__Your task__.
Would you please return the lines of the entries below starting at the line that has "S -8.922 -8.843 9.742" and ending at the line that has "Sn -4.953 -6.082 12.788", both included, exactly as they are?

__Records for this exercise__.
Relaxed structures: P63/mcm Zr5Si3(10-11) on Pnma SnS(100)

1 cell of Zr5Si3(10-11) on 4 of SnS(100), with [1-210] along [010]; the film is strained by −0.2% and −0.8% in the plane and +0.4% along its normal. The learned potential PET-MAD placed the film on the substrate, for up to three pairs of terminations. DFT then relaxed up to 6 Å on each side of the interface, with the rest of the substrate held and the rest of the film rigid, and the same atoms of each slab alone.

The interface (32 S, 18 Si, 32 Sn and 30 Zr atoms), relaxed in r2SCAN+rVV10:
112
Lattice="-7.9245 0 0 -3.9622 -8.8518 0 0 0 48" pbc="T T F"
Sn -8.92 -4.883 7.177
Sn -4.958 -4.883 7.177
Sn -4.958 -0.457 7.177
Sn -0.996 -0.457 7.177
S -6.939 -6.617 7.541
S -2.977 -6.617 7.541
S -6.939 -2.191 7.541
S -2.977 -2.191 7.541
S -8.922 -8.843 9.742
S -4.96 -8.843 9.742
S -8.922 -4.417 9.742
S -4.96 -4.417 9.742
Sn -10.906 -7.113 10.089
Sn -6.944 -7.113 10.089
Sn -6.944 -2.687 10.089
Sn -2.982 -2.687 10.089
Sn -8.915 -6.082 12.788
Sn -4.953 -6.082 12.788
Sn -4.953 -1.656 12.788
Sn -0.991 -1.656 12.788
S -10.896 -8.782 13.134
S -6.934 -8.782 13.134
S -6.934 -4.356 13.134
S -2.972 -4.356 13.134
S -8.915 -6.569 15.378
S -4.953 -6.569 15.378
S -4.953 -2.144 15.378
S -0.991 -2.144 15.378
Sn -10.896 -8.295 15.724
Sn -6.934 -8.295 15.724
Sn -6.934 -3.869 15.724
Sn -2.972 -3.869 15.724
Sn -8.915 -4.982 18.369
Sn -4.953 -4.982 18.369
Sn -4.953 -0.557 18.369
Sn -0.991 -0.557 18.369
S -10.896 -6.708 18.716
S -6.934 -6.708 18.716
S -6.934 -2.282 18.716
S -2.972 -2.282 18.716
S -8.915 -4.495 20.96
S -4.953 -4.495 20.96
S -4.953 -0.069 20.96
S -0.991 -0.069 20.96
Sn -10.896 -7.195 21.306
Sn -6.934 -7.195 21.306
Sn -6.934 -2.769 21.306
Sn -2.972 -2.769 21.306
Sn -4.976 -1.369 23.628
Sn -0.945 -1.431 23.751
S -6.89 -8.642 24.024
Sn -8.846 -6 24.109
S -2.964 -4.351 24.158
S -10.907 -8.648 24.312
S -6.802 -4.406 24.691
Sn -4.709 -6.157 25.086
S -4.773 -1.795 26.288
Sn -3.326 -3.744 26.688
S -1.266 -2.231 26.7
Sn -6.76 -8.774 26.931
S -9.193 -6.018 26.852
Sn -7.477 -4.02 27.122
Sn -11.258 -8.571 27.462
S -5.923 -6.379 28.461
Zr -3.446 -5.846 28.57
Zr -5.367 -1.474 28.744
Zr -8.39 -7.085 29.083
Zr -8.453 -1.772 29.634
Si -2.952 -0.667 29.609
Si -9.259 -4.537 29.859
Zr -6.478 -4.39 29.854
Si -10.814 -8.287 30.154
Zr -5.483 -7.512 30.752
Zr -3.518 -3.152 30.788
Si -6.069 -2.261 31.405
Zr -8.497 -8.74 31.573
Si -7.631 -6.1 31.787
Zr -10.436 -6.187 31.877
Zr -8.483 -3.419 32.216
Si -2.097 -1.102 32.174
Zr -7.483 -0.384 32.926
Zr -5.531 -4.79 32.972
Si -2.968 -4.077 33.548
Zr -4.485 -1.704 33.684
Zr -6.496 -7.908 34.012
Si -9.355 -7.902 34.067
Zr -8.469 -5.242 34.383
Si -6.925 -2.883 34.5
Zr -3.502 -6.542 35.133
Zr -1.549 -2.147 35.09
Si -6.051 -5.805 35.714
Zr -4.507 -3.442 35.836
Zr -6.472 -0.769 36.2
Si -3.634 -0.794 36.207
Zr -8.494 -6.985 36.576
Si -2.088 -4.627 36.671
Zr -7.457 -3.864 37.237
Zr -5.504 -8.285 37.312
Zr -4.502 -5.243 37.968
Si -10.895 -7.604 38.061
Si -5.346 -2.521 38.343
Zr -2.531 -2.578 38.385
Zr -8.388 -8.714 38.758
Si -6.937 -6.271 38.776
Zr -9.524 -5.598 39.428
Zr -7.495 -1.242 39.361
Si -2.075 -0.483 39.999
Zr -4.691 -6.992 40.335
Zr -6.49 -4.107 40.327
Si -3.8 -4.279 40.447
Si -10.18 -8.063 40.624
Zr -4.558 -1.668 40.873

The strained slab of P63/mcm Zr5Si3(10-11) alone (18 Si and 30 Zr atoms), relaxed in r2SCAN+rVV10:
48
Lattice="-7.9245 0 0 -3.9622 -8.8518 0 0 0 25.6" pbc="T T F"
Zr -5.438 -1.441 6.816
Zr -3.596 -5.788 6.923
Zr -8.387 -7.074 7.185
Si -2.969 -0.614 7.221
Si -9.267 -4.496 7.642
Zr -6.469 -4.507 7.78
Zr -8.439 -1.714 7.82
Si -10.836 -8.252 8.025
Zr -5.503 -7.564 8.743
Zr -3.464 -3.098 8.704
Si -6.034 -2.367 9.332
Zr -8.473 -8.828 9.465
Zr -10.413 -6.209 9.829
Si -7.603 -6.175 9.752
Zr -8.44 -3.502 10.16
Si -2.06 -1.171 10.228
Zr -5.488 -4.849 10.89
Zr -7.446 -0.438 10.862
Si -2.943 -4.086 11.48
Zr -4.492 -1.743 11.616
Si -9.337 -7.944 11.993
Zr -6.491 -7.939 11.958
Zr -8.454 -5.283 12.324
Si -6.91 -2.925 12.441
Zr -1.534 -2.188 13.031
Zr -3.487 -6.583 13.074
Si -6.035 -5.846 13.655
Zr -4.491 -3.483 13.777
Zr -6.456 -0.81 14.141
Si -3.619 -0.836 14.148
Zr -8.479 -7.026 14.517
Si -9.997 -4.668 14.612
Zr -7.441 -3.906 15.178
Zr -5.488 -8.326 15.253
Zr -4.487 -5.285 15.909
Si -10.879 -7.645 16.002
Si -5.331 -2.562 16.284
Zr -2.516 -2.619 16.326
Zr -8.372 -8.756 16.699
Si -6.922 -6.312 16.717
Zr -7.479 -1.283 17.302
Zr -9.508 -5.639 17.369
Si -2.059 -0.524 17.94
Zr -4.675 -7.033 18.276
Zr -6.474 -4.149 18.268
Si -3.784 -4.32 18.388
Si -10.165 -8.105 18.565
Zr -4.542 -1.709 18.814

The interface (32 S, 18 Si, 32 Sn and 30 Zr atoms), relaxed in r2SCAN+rVV10:
112
Lattice="-7.9245 0 0 -3.9622 -8.8518 0 0 0 48" pbc="T T F"
Sn -8.92 -4.883 6.931
Sn -4.958 -4.883 6.931
Sn -4.958 -0.457 6.931
Sn -0.996 -0.457 6.931
S -6.939 -6.617 7.295
S -2.977 -6.617 7.295
S -6.939 -2.191 7.295
S -2.977 -2.191 7.295
S -8.922 -8.843 9.495
S -4.96 -8.843 9.495
S -8.922 -4.417 9.495
S -4.96 -4.417 9.495
Sn -10.906 -7.113 9.843
Sn -6.944 -7.113 9.843
Sn -6.944 -2.687 9.843
Sn -2.982 -2.687 9.843
Sn -8.915 -6.082 12.542
Sn -4.953 -6.082 12.542
Sn -4.953 -1.656 12.542
Sn -0.991 -1.656 12.542
S -10.896 -8.782 12.888
S -6.934 -8.782 12.888
S -6.934 -4.356 12.888
S -2.972 -4.356 12.888
S -8.915 -6.569 15.132
S -4.953 -6.569 15.132
S -4.953 -2.144 15.132
S -0.991 -2.144 15.132
Sn -10.896 -8.295 15.478
Sn -6.934 -8.295 15.478
Sn -6.934 -3.869 15.478
Sn -2.972 -3.869 15.478
Sn -8.915 -4.982 18.123
Sn -4.953 -4.982 18.123
Sn -4.953 -0.557 18.123
Sn -0.991 -0.557 18.123
S -10.896 -6.708 18.47
S -6.934 -6.708 18.47
S -6.934 -2.282 18.47
S -2.972 -2.282 18.47
S -8.915 -4.495 20.714
S -4.953 -4.495 20.714
S -4.953 -0.069 20.714
S -0.991 -0.069 20.714
Sn -10.896 -7.195 21.06
Sn -6.934 -7.195 21.06
Sn -6.934 -2.769 21.06
Sn -2.972 -2.769 21.06
Sn -9.045 -5.79 23.282
Sn -0.99 -1.415 23.529
Sn -4.962 -5.908 23.687
S -6.835 -8.566 23.845
S -10.851 -8.618 23.935
Sn -4.818 -1.435 23.897
S -2.97 -4.278 23.972
S -7.029 -4.229 24.142
S -1.291 -2.123 26.185
S -4.916 -6.189 26.281
Sn -11.1 -8.028 26.573
Sn -7.643 -4.255 26.598
Sn -3.574 -0.813 26.61
S -8.634 -6.621 26.885
Zr -6.252 -7.053 28.273
S -6.669 -1.652 28.259
Sn -4.114 -2.983 28.587
Zr -1.264 -1.303 28.678
Si -3.695 -7.683 29.286
Zr -9.167 -6.586 29.447
Zr -7.003 -3.846 29.522
Si -1.844 -3.836 29.649
Si -7.599 -8.819 29.967
Zr -4.178 -5.233 30.585
Zr -6.194 -0.825 30.574
Si -6.769 -6.123 31.005
Zr -5.232 -8.498 31.266
Si -8.348 -2.295 31.49
Zr -3.232 -2.15 31.635
Si -10.741 -7.25 31.952
Zr -9.149 -4.93 31.995
Zr -8.174 -7.916 32.697
Zr -6.241 -3.562 32.725
Si -3.677 -4.271 33.293
Zr -5.219 -6.635 33.403
Zr -7.206 -0.436 33.76
Si -2.14 -0.43 33.803
Zr -9.177 -3.101 34.131
Si -7.632 -5.46 34.248
Zr -10.181 -6.196 34.837
Zr -4.21 -1.801 34.881
Si -6.758 -2.538 35.462
Zr -5.214 -4.901 35.583
Zr -7.184 -7.559 35.944
Si -4.338 -7.546 35.931
Zr -1.26 -1.358 36.293
Si -2.795 -3.728 36.428
Zr -8.166 -4.455 37.014
Zr -6.213 -0.045 37.039
Zr -5.224 -3.102 37.722
Si -3.676 -0.765 37.709
Si -6.063 -5.785 38.145
Zr -3.233 -5.813 38.159
Zr -5.21 -8.434 38.416
Si -7.62 -1.947 38.568
Zr -8.175 -7.162 39.149
Zr -2.272 -2.728 39.172
Si -10.761 -7.993 39.8
Zr -7.242 -4.078 40.129
Zr -5.226 -1.41 40.11
Si -4.477 -4.102 40.181
Si -2.789 -0.19 40.634
Zr -5.225 -6.709 40.672
Zr -8.249 -1.098 41.105

The strained slab of P63/mcm Zr5Si3(10-11) alone (18 Si and 30 Zr atoms), relaxed in r2SCAN+rVV10:
48
Lattice="-7.9245 0 0 -3.9622 -8.8518 0 0 0 25.6" pbc="T T F"
Zr -6.113 -6.926 6.551
Si -3.631 -7.821 7.009
Zr -1.241 -1.298 6.967
Si -1.929 -3.877 7.434
Zr -7.114 -3.92 7.543
Zr -9.146 -6.624 7.574
Si -7.561 -8.849 7.849
Zr -4.163 -5.252 8.466
Zr -6.171 -0.843 8.513
Si -6.741 -6.056 9.087
Zr -5.179 -8.419 9.228
Si -8.296 -2.227 9.485
Zr -3.215 -2.178 9.504
Si -10.687 -7.224 9.93
Zr -9.143 -4.879 9.925
Zr -8.153 -7.944 10.626
Zr -6.2 -3.543 10.643
Si -3.65 -4.266 11.23
Zr -5.176 -6.646 11.366
Si -2.115 -0.453 11.726
Zr -7.182 -0.441 11.71
Zr -9.149 -3.104 12.075
Si -7.605 -5.463 12.192
Zr -10.153 -6.2 12.781
Zr -4.182 -1.805 12.825
Si -6.731 -2.541 13.405
Zr -5.186 -4.904 13.527
Zr -7.157 -7.562 13.888
Si -4.311 -7.55 13.875
Zr -1.232 -1.361 14.237
Si -2.768 -3.732 14.372
Zr -8.138 -4.459 14.958
Zr -6.186 -0.049 14.983
Zr -5.197 -3.105 15.666
Si -3.649 -0.768 15.653
Si -6.036 -5.788 16.089
Zr -3.206 -5.817 16.103
Zr -5.182 -8.438 16.36
Si -7.593 -1.951 16.512
Zr -8.148 -7.166 17.093
Zr -2.244 -2.732 17.116
Si -10.733 -7.996 17.744
Zr -7.215 -4.081 18.073
Si -4.45 -4.106 18.125
Zr -5.199 -1.414 18.053
Zr -5.197 -6.712 18.616
Si -2.762 -0.194 18.578
Zr -8.222 -1.101 19.049

The interface (32 S, 18 Si, 32 Sn and 30 Zr atoms), relaxed in r2SCAN+rVV10:
112
Lattice="-7.9245 0 0 -3.9622 -8.8518 0 0 0 48" pbc="T T F"
Sn -8.92 -4.883 7.173
Sn -4.958 -4.883 7.173
Sn -4.958 -0.457 7.173
Sn -0.996 -0.457 7.173
S -6.939 -6.617 7.537
S -2.977 -6.617 7.537
S -6.939 -2.191 7.537
S -2.977 -2.191 7.537
S -8.922 -8.843 9.738
S -4.96 -8.843 9.738
S -8.922 -4.417 9.738
S -4.96 -4.417 9.738
Sn -10.906 -7.113 10.086
Sn -6.944 -7.113 10.086
Sn -6.944 -2.687 10.086
Sn -2.982 -2.687 10.086
Sn -8.915 -6.082 12.784
Sn -4.953 -6.082 12.784
Sn -4.953 -1.656 12.784
Sn -0.991 -1.656 12.784
S -10.896 -8.782 13.131
S -6.934 -8.782 13.131
S -6.934 -4.356 13.131
S -2.972 -4.356 13.131
S -8.915 -6.569 15.374
S -4.953 -6.569 15.374
S -4.953 -2.144 15.374
S -0.991 -2.144 15.374
Sn -10.896 -8.295 15.721
Sn -6.934 -8.295 15.721
Sn -6.934 -3.869 15.721
Sn -2.972 -3.869 15.721
Sn -8.915 -4.982 18.366
Sn -4.953 -4.982 18.366
Sn -4.953 -0.557 18.366
Sn -0.991 -0.557 18.366
S -10.896 -6.708 18.712
S -6.934 -6.708 18.712
S -6.934 -2.282 18.712
S -2.972 -2.282 18.712
S -8.915 -4.495 20.956
S -4.953 -4.495 20.956
S -4.953 -0.069 20.956
S -0.991 -0.069 20.956
Sn -10.896 -7.195 21.303
Sn -6.934 -7.195 21.303
Sn -6.934 -2.769 21.303
Sn -2.972 -2.769 21.303
Sn -8.871 -5.994 23.701
Sn -0.979 -1.376 23.729
Sn -4.899 -1.453 23.765
S -6.881 -8.551 24.028
S -10.846 -8.713 24.085
Sn -4.721 -5.921 24.168
S -6.914 -4.33 24.34
S -2.761 -4.305 24.44
S -8.971 -7.135 26.25
Sn -8.259 -3.768 26.492
S -1.317 -1.454 26.497
Sn -3.886 -0.719 26.558
Sn -3.574 -7.317 26.846
S -6.408 -1.964 27.454
S -5.986 -5.697 27.858
Sn -3.313 -4.571 28.359
Zr -8.439 -6.062 28.466
Si -6.835 -8.771 28.974
Zr -8.246 -0.859 29.006
Zr -6.196 -3.592 29.259
Si -9.01 -3.648 29.511
Si -10.755 -7.399 29.711
Zr -5.442 -6.682 30.167
Zr -3.369 -2.273 30.357
Zr -8.398 -7.871 30.945
Si -5.909 -1.442 30.954
Si -7.511 -5.208 31.276
Zr -2.406 -5.307 31.436
Zr -8.322 -2.509 31.738
Si -1.967 -0.216 31.669
Zr -11.304 -8.363 32.374
Zr -5.379 -3.951 32.493
Si -2.816 -3.204 33.085
Zr -4.314 -0.822 33.164
Si -9.2 -7.04 33.539
Zr -6.343 -7.029 33.496
Zr -8.306 -4.379 33.88
Si -6.754 -1.991 33.995
Zr -3.342 -5.662 34.639
Zr -1.389 -1.267 34.595
Si -5.89 -4.925 35.219
Zr -4.346 -2.562 35.341
Zr -10.275 -8.759 35.702
Si -7.439 -8.756 35.7
Zr -8.316 -6.102 36.053
Si -1.933 -3.746 36.178
Zr -5.358 -7.41 36.823
Zr -7.298 -3.021 36.757
Si -10.74 -6.692 37.46
Zr -4.362 -4.353 37.501
Si -5.206 -1.675 37.909
Zr -2.389 -1.647 37.865
Zr -8.293 -7.871 38.198
Si -6.76 -5.499 38.341
Zr -9.327 -4.721 38.942
Zr -7.313 -0.303 38.926
Si -5.931 -8.415 39.632
Zr -4.376 -6.094 39.86
Zr -6.411 -3.353 39.888
Si -3.558 -3.336 39.972
Si -9.849 -7.24 40.407
Zr -4.398 -0.751 40.469
Zr -1.37 -2.014 40.813
Zr -7.388 -6.376 40.882

The strained slab of P63/mcm Zr5Si3(10-11) alone (18 Si and 30 Zr atoms), relaxed in r2SCAN+rVV10:
48
Lattice="-7.9245 0 0 -3.9622 -8.8518 0 0 0 25.6" pbc="T T F"
Zr -8.269 -6.085 6.762
Si -6.565 -8.585 7.028
Si -8.968 -3.493 7.156
Zr -8.086 -0.739 7.349
Zr -6.3 -3.694 7.354
Si -10.691 -7.26 7.574
Zr -5.266 -6.555 8.296
Zr -3.248 -2.201 8.268
Zr -8.373 -7.949 8.871
Si -5.849 -1.515 8.882
Zr -10.243 -5.188 9.221
Si -7.435 -5.298 9.323
Si -1.897 -0.17 9.574
Zr -8.294 -2.556 9.665
Zr -11.259 -8.347 10.34
Zr -5.328 -3.934 10.412
Si -2.775 -3.179 10.995
Zr -4.276 -0.792 11.085
Si -9.15 -6.983 11.428
Zr -6.307 -7.031 11.463
Zr -8.278 -4.337 11.831
Si -6.72 -1.96 11.915
Zr -1.354 -1.245 12.525
Zr -3.307 -5.64 12.568
Si -5.855 -4.904 13.149
Zr -4.311 -2.541 13.271
Zr -10.24 -8.738 13.632
Si -7.403 -8.735 13.63
Zr -8.281 -6.081 13.983
Si -1.898 -3.725 14.108
Zr -7.263 -3 14.687
Zr -5.323 -7.389 14.753
Si -10.704 -6.671 15.39
Zr -4.327 -4.332 15.43
Si -5.171 -1.654 15.838
Zr -2.354 -1.625 15.795
Zr -8.258 -7.85 16.128
Si -6.725 -5.478 16.27
Zr -9.292 -4.7 16.872
Zr -7.278 -0.282 16.856
Si -5.895 -8.393 17.562
Zr -4.34 -6.073 17.79
Zr -6.376 -3.332 17.818
Si -3.522 -3.314 17.902
Si -9.814 -7.218 18.337
Zr -4.363 -0.73 18.399
Zr -1.335 -1.992 18.743
Zr -7.353 -6.355 18.811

__Solution to this problem__.
S -8.922 -8.843 9.742
S -4.96 -8.843 9.742
S -8.922 -4.417 9.742
S -4.96 -4.417 9.742
Sn -10.906 -7.113 10.089
Sn -6.944 -7.113 10.089
Sn -6.944 -2.687 10.089
Sn -2.982 -2.687 10.089
Sn -8.915 -6.082 12.788
Sn -4.953 -6.082 12.788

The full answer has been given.